● Exercise brief:
Every record that appears below should be transcribed exactly.

(Collected data)
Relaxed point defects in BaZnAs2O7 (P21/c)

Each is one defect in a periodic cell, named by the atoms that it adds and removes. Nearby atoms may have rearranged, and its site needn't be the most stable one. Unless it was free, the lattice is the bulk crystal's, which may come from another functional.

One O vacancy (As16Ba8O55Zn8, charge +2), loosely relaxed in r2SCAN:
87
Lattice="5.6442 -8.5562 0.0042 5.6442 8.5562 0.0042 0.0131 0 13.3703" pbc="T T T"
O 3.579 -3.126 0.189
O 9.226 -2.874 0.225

● Result:
Relaxed point defects in BaZnAs2O7 (P21/c)

Each is one defect in a periodic cell, named by the atoms that it adds and removes. Nearby atoms may have rearranged, and its site needn't be the most stable one. Unless it was free, the lattice is the bulk crystal's, which may come from another functional.

One O vacancy (As16Ba8O55Zn8, charge +2), loosely relaxed in r2SCAN:
87
Lattice="5.6442 -8.5562 0.0042 5.6442 8.5562 0.0042 0.0131 0 13.3703" pbc="T T T"
O 3.579 -3.126 0.189
O 9.226 -2.874 0.225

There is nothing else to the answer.